■ Activity
For this exercise, restate the data below with no change at all.

_ _ _ _ _

1. cerium tetraboride(221) surface (space group P4/mbm): r²SCAN+rVV10 specific surface energy 2.22 J/m2
2. Cu15Mg8Ge8NbTe32(001) surface (space group I-4): r²SCAN+rVV10 specific surface energy 0.62 J/m2
3. MgCd3Te4(124) surface (space group Amm2): r2SCAN specific surface energy 0.30 J/m2
4. Th2Ag (space group I4/mcm), (112) surface: r²SCAN+rVV10 specific surface energy 1.43 J/m2
5. InGaBi2 (space group I-42d), (110) surface: r2SCAN specific surface energy 0.36 J/m2
6. platinum(311) surface: r2SCAN specific surface energy 1.95 J/m2; vs observed: Pt (Fm-3m): mean surface energy 2.28 J/m² (polycrystal)
7. Zr6Pd7Al16(100) surface (space group Fm-3m): PBEsol specific surface energy 1.97 J/m2
8. half-Heusler titanium nickel stannide(110) surface, ISPIN = 1: r²SCAN+rVV10 specific surface energy 2.27 J/m2
9. SrTi7Ta8C16(301) surface (space group P-1): r2SCAN specific surface energy 1.31 J/m2
10. Li3Cu8(01-1) surface (space group P-1): r2SCAN specific surface energy 1.18 J/m2
11. Sc4GeN3(10-11) surface (space group P6_3/mmc): r²SCAN+rVV10 specific surface energy 1.92 J/m2
12. K2SnSe3(110) surface (space group P-1): r2SCAN specific surface energy 0.14 J/m2
13. SrMg2V2O8(112) surface (space group I4_1cd): r2SCAN (remark: perhaps lowered by a distortion) specific surface energy 0.99 J/m2
14. chalcopyrite CdGeAs2 (space group I-42d), (211) surface: r²SCAN+rVV10 specific surface energy 0.78 J/m2
15. NdPt3Ga2(10-11) surface (space group P6/mmm): r2SCAN specific surface energy 1.38 J/m2
16. TlBa16Cu31O32 (space group C2/m), (10-1) surface: r2SCAN (remark: may be polar) specific surface energy 0.64 J/m2
17. B6As (space group R-3m), (10-11) surface: r²SCAN+rVV10 specific surface energy 2.44 J/m2
18. Hf3OsCu2(10-13) surface (space group P-3m1): PBEsol specific surface energy 2.11 J/m2
19. Tm5In3(10-12) surface (space group P6_3/mcm): r2SCAN specific surface energy 1.05 J/m2
20. Co4Ni(312) surface (space group I4/m): r2SCAN specific surface energy 2.62 J/m2
21. Zr3Cd3O(311) surface (space group Fd-3m): r2SCAN specific surface energy 1.32 J/m2
22. Cs2HgTe(331) surface (space group Fm-3m): r²SCAN+rVV10 (remark: perhaps lowered by a distortion) specific surface energy 0.27 J/m2
23. HfNb2Mo (space group Immm), (010) surface: r2SCAN specific surface energy 2.27 J/m2
24. ScCoAl (space group Cmcm), (010) surface: r2SCAN specific surface energy 1.56 J/m2
25. Hg8Cd7RhO16(120) surface (space group C2/m): r2SCAN specific surface energy 0.48 J/m2
26. Zr3Se(001) surface (space group P4_2/n): r2SCAN specific surface energy 1.52 J/m2
27. ThZn12(101) surface (space group I4/mmm): r2SCAN specific surface energy 1.04 J/m2
28. Ni5InAl4 (space group P4/mmm), (111) surface, no spin: r2SCAN specific surface energy 1.63 J/m2
29. Y2Pt3Cu(10-12) surface (space group P6_3/mmc): r2SCAN specific surface energy 1.49 J/m2
30. Zr6Co2N(10-3) surface (space group P2_1/c), ISPIN = 1: r2SCAN specific surface energy 1.91 J/m2
31. BaGdO2 (space group R-3m), (10-14) surface: r²SCAN+rVV10 specific surface energy 0.85 J/m2
32. TlBrF(111) surface (space group Pm): r²SCAN+rVV10 specific surface energy 0.29 J/m2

_ _ _ _ _

■ Result below
1. cerium tetraboride(221) surface (space group P4/mbm): r²SCAN+rVV10 specific surface energy 2.22 J/m2
2. Cu15Mg8Ge8NbTe32(001) surface (space group I-4): r²SCAN+rVV10 specific surface energy 0.62 J/m2
3. MgCd3Te4(124) surface (space group Amm2): r2SCAN specific surface energy 0.30 J/m2
4. Th2Ag (space group I4/mcm), (112) surface: r²SCAN+rVV10 specific surface energy 1.43 J/m2
5. InGaBi2 (space group I-42d), (110) surface: r2SCAN specific surface energy 0.36 J/m2
6. platinum(311) surface: r2SCAN specific surface energy 1.95 J/m2; vs observed: Pt (Fm-3m): mean surface energy 2.28 J/m² (polycrystal)
7. Zr6Pd7Al16(100) surface (space group Fm-3m): PBEsol specific surface energy 1.97 J/m2
8. half-Heusler titanium nickel stannide(110) surface, ISPIN = 1: r²SCAN+rVV10 specific surface energy 2.27 J/m2
9. SrTi7Ta8C16(301) surface (space group P-1): r2SCAN specific surface energy 1.31 J/m2
10. Li3Cu8(01-1) surface (space group P-1): r2SCAN specific surface energy 1.18 J/m2
11. Sc4GeN3(10-11) surface (space group P6_3/mmc): r²SCAN+rVV10 specific surface energy 1.92 J/m2
12. K2SnSe3(110) surface (space group P-1): r2SCAN specific surface energy 0.14 J/m2
13. SrMg2V2O8(112) surface (space group I4_1cd): r2SCAN (remark: perhaps lowered by a distortion) specific surface energy 0.99 J/m2
14. chalcopyrite CdGeAs2 (space group I-42d), (211) surface: r²SCAN+rVV10 specific surface energy 0.78 J/m2
15. NdPt3Ga2(10-11) surface (space group P6/mmm): r2SCAN specific surface energy 1.38 J/m2
16. TlBa16Cu31O32 (space group C2/m), (10-1) surface: r2SCAN (remark: may be polar) specific surface energy 0.64 J/m2
17. B6As (space group R-3m), (10-11) surface: r²SCAN+rVV10 specific surface energy 2.44 J/m2
18. Hf3OsCu2(10-13) surface (space group P-3m1): PBEsol specific surface energy 2.11 J/m2
19. Tm5In3(10-12) surface (space group P6_3/mcm): r2SCAN specific surface energy 1.05 J/m2
20. Co4Ni(312) surface (space group I4/m): r2SCAN specific surface energy 2.62 J/m2
21. Zr3Cd3O(311) surface (space group Fd-3m): r2SCAN specific surface energy 1.32 J/m2
22. Cs2HgTe(331) surface (space group Fm-3m): r²SCAN+rVV10 (remark: perhaps lowered by a distortion) specific surface energy 0.27 J/m2
23. HfNb2Mo (space group Immm), (010) surface: r2SCAN specific surface energy 2.27 J/m2
24. ScCoAl (space group Cmcm), (010) surface: r2SCAN specific surface energy 1.56 J/m2
25. Hg8Cd7RhO16(120) surface (space group C2/m): r2SCAN specific surface energy 0.48 J/m2
26. Zr3Se(001) surface (space group P4_2/n): r2SCAN specific surface energy 1.52 J/m2
27. ThZn12(101) surface (space group I4/mmm): r2SCAN specific surface energy 1.04 J/m2
28. Ni5InAl4 (space group P4/mmm), (111) surface, no spin: r2SCAN specific surface energy 1.63 J/m2
29. Y2Pt3Cu(10-12) surface (space group P6_3/mmc): r2SCAN specific surface energy 1.49 J/m2
30. Zr6Co2N(10-3) surface (space group P2_1/c), ISPIN = 1: r2SCAN specific surface energy 1.91 J/m2
31. BaGdO2 (space group R-3m), (10-14) surface: r²SCAN+rVV10 specific surface energy 0.85 J/m2
32. TlBrF(111) surface (space group Pm): r²SCAN+rVV10 specific surface energy 0.29 J/m2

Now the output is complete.